Every line below between the one holding "clamped-ion dielectric permittivity" and the one holding "0.125 per eV per atom.", inclusive, should be copied exactly, and no other line.
::: PROVIDED DATA :::
ML estimates for known or invented materials

crystalline Hf3VN4/a-ZrO2, with 7 O/nm² at the interface / ML-DFT (r2SCAN) (remark: a learned potential made the glass) / W_sep (unrelaxed) 5.2 J/m^2
Lu3Ti on amorphous Al2O3 with 7 O/nm² between them / ML-DFT (r2SCAN) (remark: a learned potential made the glass) / W_sep (unrelaxed) 3.2 J/m^2
ScTa/a-Al2O3 / ML-DFT (r2SCAN) (remark: a learned potential made the glass) / W_sep (unrelaxed) 4.0 J/m^2
ZnAu/a-Al2O3 / ML-DFT (r2SCAN) (remark: a learned potential made the glass) / W_sep (unrelaxed) 0.9 J/m^2
HfAu3 on amorphous SiO2 / ML-DFT (r2SCAN) (remark: a learned potential made the glass) / W_sep (unrelaxed) 0.6 J/m^2
HfCu on amorphous SiO2 / ML-DFT (r2SCAN) (remark: a learned potential made the glass) / W_sep (unrelaxed) 2.1 J/m^2
Sr3Pd/a-Al2O3 / ML-DFT (r2SCAN) (remark: a learned potential made the glass) / W_sep (unrelaxed) 2.2 J/m^2
Pt3In/a-SiO2 / ML-DFT (r2SCAN) (remark: a learned potential made the glass) / W_sep (unrelaxed) 0.3 J/m^2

amorphous Ta0.63Te0.37Ox
functional: ML-r2SCAN with HSE06's shift
remark: a learned potential made the glass; this method failed a lab check
predicted Tauc gap energy ET: 4.09 eV

amorphous Si76Ta24 oxide
functional: ML-r²SCAN
remark: a learned potential made the glass
ΔE_form: -2.93 eV per atom

Sn(100)/OsO2(101) interface
functional: ML-r2SCAN+rVV10
remark: this method failed a lab check
ideal work of separation (W_sep): 1.47 J m⁻²

elemental antimony (Im-3m), rhodium dissolved at low concentration
functional: ML-r²SCAN
heat of solution with respect to the pure elemental solute: -0.66 eV

AlAs0.3125Sb0.6875/GaAs0.125Sb0.875 on GaSb(110)
functional: ML-HSE06 + spin-orbit coupling
remark: this method failed a lab check
Ev(AlAs0.3125Sb0.6875) - Ev(GaAs0.125Sb0.875): -0.53 eV

GeNiIn (P-62m)
functional: ML-r²SCAN
resistivity ρ at 300 K: 16.1 μΩ cm

strontium hafnium sulfide Sr2HfS4 (I4/mmm)
functional: ML-HSE
clamped-ion dielectric permittivity ε(∞): 5.67

cadmium manganese tin arsenide CdMn2SnAs4 (I-42m), Cd_i diffusion, ion charge: 2, path: the easiest
functional: ML-HSE06 on a learned potential's paths
migration barrier Em: 0.30 eV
# ML estimates for known or invented materials (not first-principles results)

When ErGa$_2$Pt$_3$ (P4/nbm, tetragonal) is calculated with ML-DFT (r2SCAN), the total density of states (TDOS) at E$_F$ is 0.350 per eV per atom.

When AlC$_{18}$Cs$_2$Fe$_3$ (P1, triclinic) is calculated with ML-r2SCAN+rVV10, the total density of states (TDOS) at E$_F$ is 0.125 per eV per atom.

We ran ML-DFT (r2SCAN) on La3Ge3Ga2 (Cmcm) and found that its total density of states (TDOS) at E$_F$ is 0.426 per eV per atom.

We ran ML-DFT (r2SCAN) on YZrAu2 (Pmma) and found that its total density of states (TDOS) at E$_F$ is 0.65 per eV per atom.

We ran ML-DFT (r2SCAN) on Pt5GaTe (P4/mmm) and found that its total density of states (TDOS) at E$_F$ is 0.530 per eV per atom.

When Ge$_6$SiV$_{10}$ (P$\bar{3}$1m, trigonal) is calculated with ML-DFT (r2SCAN), the total density of states (TDOS) at E$_F$ is 0.64 per eV per atom.

We ran ML-DFT (r2SCAN) on Ge$_4$LuNi$_{30}$Zn$_{10}$ (P2$_1$/m, monoclinic) and found that its total density of states (TDOS) at E$_F$ is 0.63 per eV per atom.

When Al$_6$C$_{18}$Zr$_{29}$ (R$\bar{3}$, rhombohedral) is calculated with ML-DFT (r2SCAN), the total density of states (TDOS) at E$_F$ is 0.366 per eV per atom.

ML-HSE06 gives Rb3AlSe3 (P21/c, #14) an ε_inf of 3.55.
ML-r2SCAN and r2SCAN+rVV10 gives TeS2 (C2, #5) an ε_inf of 8.9.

Machine-learning estimates (not calculations)

With ML-r2SCAN+rVV10 with HSE06 band edges, we obtain for tetragonal BAsO4(100) covered by orthorhombic Pd2B(101) (remark: this method failed a lab check) a barrier height Φ_Bp of 5.75 eV.
Calculations on orthorhombic SrCaSi(001) covered by hexagonal Co(0001) with ML-r2SCAN+rVV10 with HSE06 band edges (remark: this method failed a lab check) yield a barrier height Φ_Bp of 0.42 eV.
Calculations on rhombohedral Sr2NI(10-14) covered by trigonal Sb2Te(0001) with ML-r2SCAN+rVV10 with HSE06 band edges (remark: this method failed a lab check) yield a barrier height Φ_Bp of 0.79 eV.
With ML-r2SCAN+rVV10 with HSE06 band edges, we obtain for rhombohedral LiTaO3(11-20) covered by fcc Pt(100) (remark: this method failed a lab check) a barrier height Φ_Bp of 3.40 eV.
With ML-r2SCAN+rVV10 with HSE06 band edges, we obtain for rhombohedral Sb2Te2Se(0001) covered by C15 ScNi2(111) (remark: this method failed a lab check) a barrier height Φ_Bp of 0.30 eV.
With ML-r2SCAN+rVV10 with HSE06 band edges, we obtain for rhombohedral BaSnF6(11-20) covered by tetragonal Sn(100) (remark: this method failed a lab check) a barrier height Φ_Bp of 6.84 eV.
With ML-r2SCAN+rVV10 with HSE06 band edges, we obtain for tetragonal InGaAs2(001) [zincblende (100)] covered by rhombohedral SrSn2As2(0001) (remark: this method failed a lab check) a barrier height Φ_Bp of 0.31 eV.
Calculations on rock-salt CdO(100) covered by cubic CoAl(110) with ML-r2SCAN+rVV10 with HSE06 band edges (remark: this method failed a lab check) yield a barrier height Φ_Bp of 2.08 eV.
With ML-r2SCAN+rVV10 with HSE06 band edges, we obtain for monoclinic ZrO2(11-1) covered by hexagonal LaCu2(10-11), coincidence cell 3 (remark: this method failed a lab check) a barrier height Φ_Bp of 4.41 eV.
Calculations on Pnma Ni3B(001) on Pnma CaTiO3(010), fit 4 with ML-r2SCAN+rVV10 with HSE06 band edges (remark: this method failed a lab check) yield a barrier height Φ_Bp of 3.16 eV.
With ML-r2SCAN+rVV10 with HSE06 band edges, we obtain for Fm-3m Pt(100) on P41212 TeO2(101) (remark: this method failed a lab check) a barrier height Φ_Bp of 2.01 eV.
With ML-r2SCAN+rVV10 with HSE06 band edges, we obtain for orthorhombic SrCaSn(001) covered by fcc Cu(110) (remark: this method failed a lab check) a barrier height Φ_Bp of 0.15 eV.
Calculations on P6/mmm MgB2(10-10) on P63mc CdS(10-10), fit 2 with ML-r2SCAN+rVV10 with HSE06 band edges (remark: this method failed a lab check) yield a barrier height Φ_Bp of 2.08 eV.
With ML-r2SCAN+rVV10 with HSE06 band edges, we obtain for trigonal Ge2As2Te5(0001) covered by fcc Ag(111) (remark: this method failed a lab check) a barrier height Φ_Bp of 0.49 eV.
With ML-r2SCAN+rVV10 with HSE06 band edges, we obtain for orthorhombic RuGa2(001) covered by orthorhombic ScGe2(010) (remark: this method failed a lab check) a barrier height Φ_Bp of -0.17 eV.
With ML-r2SCAN+rVV10 with HSE06 band edges, we obtain for zinc-blende AlSb(110) covered by monoclinic Sr2Ru3O10(110) (remark: this method failed a lab check) a barrier height Φ_Bp of 0.43 eV.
:::
• [ANSWER SPACE]:
clamped-ion dielectric permittivity ε(∞): 5.67

cadmium manganese tin arsenide CdMn2SnAs4 (I-42m), Cd_i diffusion, ion charge: 2, path: the easiest
functional: ML-HSE06 on a learned potential's paths
migration barrier Em: 0.30 eV
# ML estimates for known or invented materials (not first-principles results)

When ErGa$_2$Pt$_3$ (P4/nbm, tetragonal) is calculated with ML-DFT (r2SCAN), the total density of states (TDOS) at E$_F$ is 0.350 per eV per atom.

When AlC$_{18}$Cs$_2$Fe$_3$ (P1, triclinic) is calculated with ML-r2SCAN+rVV10, the total density of states (TDOS) at E$_F$ is 0.125 per eV per atom.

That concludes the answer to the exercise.